**Work request**
An exact copy of the lines from the one containing "Ag0.5Na0.5NbO3/KNb0.25Ta0.75O3 interface on" through the last line below is required; include both of those lines and no others.

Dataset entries

compound & functional & remark & conduction band lineup (second layer measured from the first layer) [eV] \\
\hline
BaTiO3/Ba0.5Ca0.5Sn0.75Ti0.25O3 interface on LaGa0.25Sc0.75O3(001) & an ML model of a dielectric-dependent hybrid + spin-orbit coupling & this method failed a lab check & 1.03 \\
β-Ga1.5In0.5O3/β-Ga2O3 interface on β-Al0.25In0.5Ga1.25O3(001) & an ML model of a dielectric-dependent hybrid + spin-orbit coupling & this method failed a lab check & 0.16 \\
Ag0.5K0.5NbO3/CaSn0.5Hf0.5O3 interface on SrTiO3(001) & an ML model of a dielectric-dependent hybrid + spin-orbit coupling & this method failed a lab check & 3.26 \\
β-Al0.5Sc0.25Ga1.25O3/β-Al1.5In0.25Ga0.25O3 interface on β-Ga2O3(−201) & an ML model of a dielectric-dependent hybrid + spin-orbit coupling & this method failed a lab check & 0.47 \\
β-Al1.25In0.25Ga0.5O3/β-Ga0.5Al1.5O3 interface on β-Al0.25Ga1.75O3(−201) & an ML model of a dielectric-dependent hybrid + spin-orbit coupling & this method failed a lab check & 0.44 \\
LaLu0.25Ga0.75O3/KNb0.25Ta0.75O3 interface on NdGaO3(001) & an ML model of a dielectric-dependent hybrid + spin-orbit coupling & this method failed a lab check & -2.97 \\
BaHf0.25Ti0.75O3/K0.5Na0.5TaO3 on BaSnO3(001) & an ML model of a dielectric-dependent hybrid + spin-orbit coupling & this method failed a lab check & 0.24 \\
Pb0.5Sr0.5ZrO3/Pb0.5Ba0.5TiO3 interface on NdScO3(001) & an ML model of a dielectric-dependent hybrid + spin-orbit coupling & this method failed a lab check & -1.69 \\
Sr0.5Ca0.5TiO3/LaScO3 on Ba0.5Pb0.5TiO3(001) & an ML model of a dielectric-dependent hybrid + spin-orbit coupling & this method failed a lab check & 2.52 \\
β-Ga1.75Al0.25O3/β-Al0.25In0.5Ga1.25O3 interface on β-Al0.5In0.25Ga1.25O3(−201) & an ML model of a dielectric-dependent hybrid + spin-orbit coupling & this method failed a lab check & -0.15 \\
LaScO3/PbTiO3 interface on CaZrO3(001) & an ML model of a dielectric-dependent hybrid + spin-orbit coupling & this method failed a lab check & -2.78 \\
β-Al1.25In0.25Ga0.5O3/β-AlIn0.25Ga0.75O3 on β-Al0.25Ga1.75O3(010) & an ML model of a dielectric-dependent hybrid + spin-orbit coupling & this method failed a lab check & -0.14 \\
β-In0.25Al0.75GaO3/β-Ga0.75Al1.25O3 interface on β-Ga2O3(001) & an ML model of a dielectric-dependent hybrid + spin-orbit coupling & this method failed a lab check & 0.65 \\
NaSbO3/LaLu0.25Sc0.75O3 interface on LaScO3(001) & an ML model of a dielectric-dependent hybrid + spin-orbit coupling & this method failed a lab check & 3.95 \\
Pb0.5Ca0.5SnO3/CaSnO3 interface on DyLuO3(001) & an ML model of a dielectric-dependent hybrid + spin-orbit coupling & this method failed a lab check & -0.05 \\
Sr0.5Pb0.5Zr0.5Hf0.5O3/PbZrO3 interface on Sr0.5Ca0.5Zr0.75Ti0.25O3(001) & an ML model of a dielectric-dependent hybrid + spin-orbit coupling & this method failed a lab check & -0.68 \\
β-AlIn0.25Ga0.75O3/β-AlIn0.5Ga0.5O3 on β-Al0.25Ga1.75O3(−201) & an ML model of a dielectric-dependent hybrid + spin-orbit coupling & this method failed a lab check & -0.36 \\
β-Al1.25Ga0.75O3/β-Ga2O3 on β-Ga2O3(001) & an ML model of a dielectric-dependent hybrid + spin-orbit coupling & this method failed a lab check & -1.10 \\
β-Ga1.75In0.25O3/β-In0.5Al1.5O3 interface on β-Al0.75Ga1.25O3(001) & an ML model of a dielectric-dependent hybrid + spin-orbit coupling & this method failed a lab check & 0.97 \\
La0.5Bi0.5Lu0.5Y0.5O3/PbSnO3 on BaZrO3(001) & an ML model of a dielectric-dependent hybrid + spin-orbit coupling & this method failed a lab check & -1.38 \\
LaScO3/Ag0.5K0.5NbO3 interface on AgNbO3(001) & an ML model of a dielectric-dependent hybrid + spin-orbit coupling & this method failed a lab check & -3.25 \\
SrSn0.25Zr0.75O3/Pb0.5Ba0.5ZrO3 interface on SrTiO3(001) & an ML model of a dielectric-dependent hybrid + spin-orbit coupling & this method failed a lab check & -1.28 \\
PbTiO3/KNbO3 interface on SrSnO3(001) & an ML model of a dielectric-dependent hybrid + spin-orbit coupling & this method failed a lab check & -0.40 \\
KSbSe3/SrSnO3 interface on GdScO3(001) & an ML model of a dielectric-dependent hybrid + spin-orbit coupling & this method failed a lab check & 0.70 \\
β-Al0.75In0.5Ga0.75O3/β-Ga0.5Al1.5O3 interface on β-Ga2O3(001) & an ML model of a dielectric-dependent hybrid + spin-orbit coupling & this method failed a lab check & 1.20 \\
SrSnO3/AgTaO3 interface on PrScO3(001) & an ML model of a dielectric-dependent hybrid + spin-orbit coupling & this method failed a lab check & 0.01 \\
LaSc0.25Ga0.75O3/PbTi0.5Sn0.5O3 interface on PbZr0.25Ti0.75O3(001) & an ML model of a dielectric-dependent hybrid + spin-orbit coupling & this method failed a lab check & -2.30 \\
KTaO3/Bi0.5La0.5LuO3 interface on BaTiO3(001) & an ML model of a dielectric-dependent hybrid + spin-orbit coupling & this method failed a lab check & 1.27 \\
Y0.5Bi0.5ScO3/PbSnO3 on Ba0.5Sr0.5TiO3(001) & an ML model of a dielectric-dependent hybrid + spin-orbit coupling & this method failed a lab check & -1.42 \\
Ag0.5Na0.5NbO3/KNb0.25Ta0.75O3 interface on BaHf0.75Ge0.25O3(001) & an ML model of a dielectric-dependent hybrid + spin-orbit coupling & this method failed a lab check & 0.26 \\
CaSnO3/PbZrO3 on BiAl0.5Y0.5O3(001) & an ML model of a dielectric-dependent hybrid + spin-orbit coupling & this method failed a lab check & -0.22 \\
NaSb0.5Nb0.5O3/CaZrO3 interface on NaNbO3(001) & an ML model of a dielectric-dependent hybrid + spin-orbit coupling & this method failed a lab check & 1.55 \\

**Written answer**
Ag0.5Na0.5NbO3/KNb0.25Ta0.75O3 interface on BaHf0.75Ge0.25O3(001) & an ML model of a dielectric-dependent hybrid + spin-orbit coupling & this method failed a lab check & 0.26 \\
CaSnO3/PbZrO3 on BiAl0.5Y0.5O3(001) & an ML model of a dielectric-dependent hybrid + spin-orbit coupling & this method failed a lab check & -0.22 \\
NaSb0.5Nb0.5O3/CaZrO3 interface on NaNbO3(001) & an ML model of a dielectric-dependent hybrid + spin-orbit coupling & this method failed a lab check & 1.55 \\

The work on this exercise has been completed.